* [Exercise details] Your answer should be every line from the records that contains "calculated".

------ Dataset entries

DFT results

[HSE] V11Ir (Immm), (001) surface, 12.5 Å film: calculated band gap = 0.0 eV
[GGA-PBEsol] LaAu2Ag2 (No. 139), (100) slab, 8.0 Å thick layer: calculated band gap = 0.0 eV
[HSE] In2Ga3N3As2 (No. 8), (010) slab, 3.6 Å thick layer: calculated band gap = 2.5 eV
[HSE] Ti8AlGa5 (No. 12): calculated band gap = 0.0 eV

------------

* [Response to this exercise]
[HSE] V11Ir (Immm), (001) surface, 12.5 Å film: calculated band gap = 0.0 eV
[GGA-PBEsol] LaAu2Ag2 (No. 139), (100) slab, 8.0 Å thick layer: calculated band gap = 0.0 eV
[HSE] In2Ga3N3As2 (No. 8), (010) slab, 3.6 Å thick layer: calculated band gap = 2.5 eV
[HSE] Ti8AlGa5 (No. 12): calculated band gap = 0.0 eV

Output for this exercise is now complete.